Try it — Copy every line of the listing that holds the string "distance".

Data records —
Calculated properties

Compound; Symmetry; System; Theory; DD-RSH-CAM energy separation between the deepest anion vacancy level and the nearer band edge [eV]; DD-RSH-CAM donor transition level below the conduction band minimum [eV]
ordered Hg0.4Cd0.4Zn0.2Se; I-4m2; selenium vacancy defect; the study of a defect in DD-RSH-CAM (with r2SCAN+rVV10's lattice and size correction); 0.30; 0.30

When rhombohedral Ga$_{5}$N$_{2}$As$_{3}$ (R3m) (at 6 GPa) is calculated with DFT-PBEsol, the softest optical mode frequency at q = 0 (negative if unstable) is 39.34 cm⁻¹.
When orthorhombic CaScNi$_{2}$Al$_{4}$ (Amm2) is calculated with DFT-HSE06 (remark: doubtful: it includes the strain energy of another functional's geometry), the formation energy from the elements is -0.57 eV/atom.
When tetragonal Hf$_{2}$Ga (I4/mmm) is calculated with DFT-PBEsol, the incompressibility is 124 GPa.
When cubic LiCu$_{2}$Ge (Fm$\bar{3}$m) is calculated with DFT-HSE06, the theoretical E$_{g}$ is 0.00 eV.
We ran r2SCAN+D3(BJ) on trigonal Sn$_{3}$SSe$_{3}$Te$_{2}$ (P3m1) (on the lattice of Zr3SSe3Te2) and found that its mean nearest-neighbour distance is 2.732 angstrom and its average nearest-neighbor distance at the 6-coordinate Sn site is 2.756 angstrom.
We ran DFT-HSE06 on cubic TiAuAl (F$\bar{4}$3m) and found that its theoretical E$_{g}$ is 1.06 eV.
When orthorhombic Ti$_{5}$Ag (Cmmm) is calculated with EAM (force field), the mean atomic volume is 18.0 A^3/atom.
We ran vdW-DF-cx on monoclinic Cu$_{2}$ZnSiS$_{2}$Te$_{2}$ (C2) (+1.5% biaxial strain in the (001) plane) and found that its energy relative to the unstrained structure is 2.946 meV per atom and its direction-averaged in-plane stress σ$_{ip}$ (positive for tension) is 1.359 GPa.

monoclinic Sn$_{3}$Ge$_{2}$Si (Cm, no. 8) (uniaxially strained by -1.2% along [100]) was studied in DFT (PBEsol), where its near-Fermi-level density of states (DOS, window half-width ≈ 0.2 eV) equals 0.070 states/eV per atom, its ΔE vs. the undeformed cell equals 1.282 meV atom⁻¹ and its σ (uniaxial, tension positive) equals -1.174 GPa.

Within HSE06 hybrid DFT, orthorhombic magnesium cadmium sulfide (Mg$_{5}$Cd$_{3}$S$_{8}$) (Cmm2, no. 35) is found to have a theoretical E$_{gap}$ of 3.5 eV.

Within MACE-MPA-0 (machine-learned potential), rhombohedral Mn-Fe-Cd-Pb compound Mn$_{2}$Fe$_{4}$CdPb (R$\bar{3}$m, no. 166) is found to have a G$_{VRH}$ of 26.39 GPa, a polycrystalline Young's modulus (Hill) of 73.30 GPa, a single-crystal elastic constant C11 of 183.6 GPa, a single-crystal elastic constant C12 of 84.68 GPa, a single-crystal elastic constant C13 of 60.49 GPa and a single-crystal elastic constant C33 of 209.2 GPa.

Within DFT (PBE), trigonal lithium iron sulfide (LiFeS$_{2}$) (P$\bar{3}$m1, no. 164) is found to have a near-Fermi-level density of states (DOS, window half-width ≈ 0.2 eV) of 0.838 states/eV per atom, an avg. Fermi velocity v$_{F}$ of 1.292 10⁵ m/s, a spin polarization near the Fermi level of -95.02 % and a largest local magnetic moment (spin contribution) of 0.891 μ_B.

orthorhombic niobium vanadium oxide (NbV$_{3}$O$_{8}$) (Cmmm, no. 65) was studied in DFT-LDA (remark: doubtful: it includes the strain energy of another functional's geometry), where its formation energy equals -2.8 eV atom⁻¹.

When unstrained Hg (solid) is measured, the band gap is 0 eV (a metal, no gap). hexagonal Hg (P6/mmm, no. 191) (+1.6% [0001] uniaxial strain, lateral dimensions fixed) was studied in WC, where its theoretical E$_{gap}$ equals 0.0 eV.

Within PET-MAD-S 1.6+D3(BJ) (machine-learned potential), YPtBi (F-43m) (+1% uniaxial strain along [111]) is found to have a ΔE vs. the undeformed cell of 0.735 meV atom⁻¹ and a σ (uniaxial, tension positive) of 0.958 GPa.

Within DFT (PBEsol), cubic magnesium chromium oxide (MgCr$_{4}$O$_{8}$) (F$\bar{4}$3m, no. 216) (FM ordering) is found to have a net magnetic moment μ of 0.8 μ_B/atom.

Calculated properties

C11H20N2S3 (P1) by SevenNet-0+D3(BJ) (machine-learned potential) => VRH shear modulus G 6.10 GPa, E_VRH 16.05 GPa, Poisson's ratio (Voigt–Reuss–Hill average) 0.316
AlIrLu (P-62m), biaxial ε∥ = -3.6%, (0001) plane by HSE12s+SOC (remark: doubtful) => energy difference ΔE with respect to the unstrained lattice 15.41 meV/atom
Rh2FeHf3 (P4/mmm), biaxial ε∥ = -1.2%, (001) plane by PBEsol+DMFT => largest local d moment surviving at long times in the paramagnet 0.645 μB, largest instantaneous d-shell magnetic moment 1.777 μB, quasiparticle mass renormalisation 1.460
Ga4TeS3 (Pm), sheared by +2.25% between the [100] and [010] axes by rev-vdW-DF2 => electron effective mass 0.18 m_e
AlLiMg2Te4 (I-42m) by GW (G₀W₀@r²SCAN) => theoretical minimum vertical band gap 3.867 eV
Al8Ga4AuPtLa2 (I4/mmm) by DFT-HSE06 (remark: without LO-TO splitting) => top zone-centre optical mode 363 cm^-1
V3Mg2O8 (C2/m), biaxial ε∥ = -3%, (001) plane by WC => magnetic moment per atom 0.1 μB per atom
Ni4Cr (I4/m) by MEAM (force field) => min. optical phonon freq. at Γ (imag. as negative) 199.3 cm^-1
YPdMn (Pmma) by PET-OMat-S (machine-learned potential) (remark: not the ground state; doubtful: it relaxed to a cell whose proportions differ from the given one's by over 8%) => VRH shear modulus G 29.77 GPa, E_VRH 78.50 GPa, Poisson's ratio (Voigt–Reuss–Hill average) 0.319, longitudinal sound speed in the polycrystalline material 4.036 km s⁻¹, transverse sound velocity vt of the polycrystalline aggregate 2.083 km s⁻¹, elastic Debye temperature θD 255.0 K
Cd3AuSr4 (Pmm2) by SevenNet-0 (machine-learned potential) => min. optical phonon freq. at Γ (imag. as negative) 25.70 cm^-1
Co2Pd2Pt (I4mm) by DFT-PBEsol (remark: without LO-TO splitting) => top zone-centre optical mode 264 cm^-1
Co2SrO3 (Cmmm) by DFT-r2SCAN => maximum distance from Sr to its first-shell neighbors 2.662 angstrom
W3Ti2Ta3 (Immm) by DFT-HSE06 => ΔEf 0.0 eV per atom
Pt2SnS3Se3 (P3m1), biaxial ε∥ = -0.8%, (0001) plane by DD-RSH-CAM+SOC => theoretical minimum vertical band gap 1.554 eV
NiAs-type AlAs (P63/mmc), -1% biaxial strain in the (0001) plane by DFT-PBEsol => density of electronic states g(E) within roughly 0.2 eV on either side of the Fermi level 0.223 states/eV per atom, Fermi velocity averaged over the Fermi surface 6.241 10⁵ m/s, energy difference ΔE with respect to the unstrained lattice 1.324 meV/atom, average of the two in-plane principal stresses (tension taken as positive) -1.450 GPa
Co5Hf4Y (P4/mmm) by DFT-r2SCAN => a-axis length 3.144 angstrom, c 16.10 angstrom, crystallographic density Dx 11.45 g/cm3, mean nearest-neighbor separation 2.673 angstrom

Calculations on AlTi2C MAX phase (P63/mmc, No. 194) with PBEsol+DMFT yield a largest lasting moment of a d shell in the paramagnet of 0.059 μB, a largest instantaneous moment of a d shell of 1.553 μB and a mass enhancement of the quasiparticles of 1.102.

With PBEsol+DMFT, we obtain for MnAu2GeS4 (I-4, No. 82) (same cell size and shape as Ag2MnGeS4) a largest lasting moment of a d shell in the paramagnet of 4.757 μB and a largest instantaneous moment of a d shell of 4.783 μB.

With PBEsol+DMFT, we obtain for C54 titanium disilicide (Fddd, No. 70) (-1.6% isotropic strain within the (100) plane) a largest lasting moment of a d shell in the paramagnet of 0.071 μB, a largest instantaneous moment of a d shell of 1.639 μB and a mass enhancement of the quasiparticles of 1.092.

Calculations on Nb2BAs (P63/mmc, No. 194) with PBEsol+DMFT yield a largest lasting moment of a d shell in the paramagnet of 0.000 μB, a largest instantaneous moment of a d shell of 1.692 μB and a mass enhancement of the quasiparticles of 1.059.

With PBEsol+DMFT, we obtain for TaRh2 (P63/mmc) a largest lasting moment of a d shell in the paramagnet of 0.088 μB, a largest instantaneous moment of a d shell of 1.252 μB and a mass enhancement of the quasiparticles of 1.088.

Calculations on In3PtRh2Mg3 (P-62m, No. 189) with PBEsol+DMFT yield a largest lasting moment of a d shell in the paramagnet of 0.073 μB, a largest instantaneous moment of a d shell of 1.093 μB and a mass enhancement of the quasiparticles of 1.064.

With PBEsol+DMFT, we obtain for SnNiP (F-43m, No. 216) a largest lasting moment of a d shell in the paramagnet of 0.054 μB, a largest instantaneous moment of a d shell of 0.964 μB and a mass enhancement of the quasiparticles of 1.114.

With PBEsol+DMFT, we obtain for Co4CuAgAl2 (Cmmm) (+4.5% biaxial strain in the (001) plane) a largest lasting moment of a d shell in the paramagnet of 1.078 μB, a largest instantaneous moment of a d shell of 1.645 μB and a mass enhancement of the quasiparticles of 3.634.

With PBEsol+DMFT, we obtain for rhombohedral perovskite lanthanum chromite (remark: not the ground state) a largest lasting moment of a d shell in the paramagnet of 2.869 μB and a largest instantaneous moment of a d shell of 3.020 μB.

Calculations on CoNb (P4/mmm, No. 123) with PBEsol+DMFT yield a largest lasting moment of a d shell in the paramagnet of 0.270 μB, a largest instantaneous moment of a d shell of 1.742 μB and a mass enhancement of the quasiparticles of 1.367.

Calculations on Fe3Si (Fm-3m) (-2.4% uniaxial strain along [110]) with PBEsol+DMFT yield a largest lasting moment of a d shell in the paramagnet of 2.322 μB and a largest instantaneous moment of a d shell of 2.597 μB.

With PBEsol+DMFT, we obtain for ZrNiF6 (Fm-3m, No. 225) (+1.5% isotropic strain within the (001) plane) a largest lasting moment of a d shell in the paramagnet of 1.937 μB and a largest instantaneous moment of a d shell of 1.953 μB.

With PBEsol+DMFT, we obtain for NiPdCaP2 (I-4m2, No. 119) (+3.6% [001] uniaxial strain, lateral dimensions fixed) a largest lasting moment of a d shell in the paramagnet of 0.126 μB, a largest instantaneous moment of a d shell of 0.982 μB and a mass enhancement of the quasiparticles of 1.292.

With PBEsol+DMFT, we obtain for W3MoSi2C6 (P3m1) a largest lasting moment of a d shell in the paramagnet of 0.177 μB, a largest instantaneous moment of a d shell of 1.736 μB and a mass enhancement of the quasiparticles of 1.042.

With PBEsol+DMFT, we obtain for CoCaLiH6 (F-43m, No. 216) a largest lasting moment of a d shell in the paramagnet of 0.013 μB and a largest instantaneous moment of a d shell of 1.183 μB.

Calculations on AuNb3 (Pm-3n, No. 223) (ε_biax = +3% in the (111) plane, all other strains zero) with PBEsol+DMFT yield a largest lasting moment of a d shell in the paramagnet of 0.243 μB, a largest instantaneous moment of a d shell of 1.771 μB and a mass enhancement of the quasiparticles of 1.192.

Response to the exercise —
We ran r2SCAN+D3(BJ) on trigonal Sn$_{3}$SSe$_{3}$Te$_{2}$ (P3m1) (on the lattice of Zr3SSe3Te2) and found that its mean nearest-neighbour distance is 2.732 angstrom and its average nearest-neighbor distance at the 6-coordinate Sn site is 2.756 angstrom.
Co2SrO3 (Cmmm) by DFT-r2SCAN => maximum distance from Sr to its first-shell neighbors 2.662 angstrom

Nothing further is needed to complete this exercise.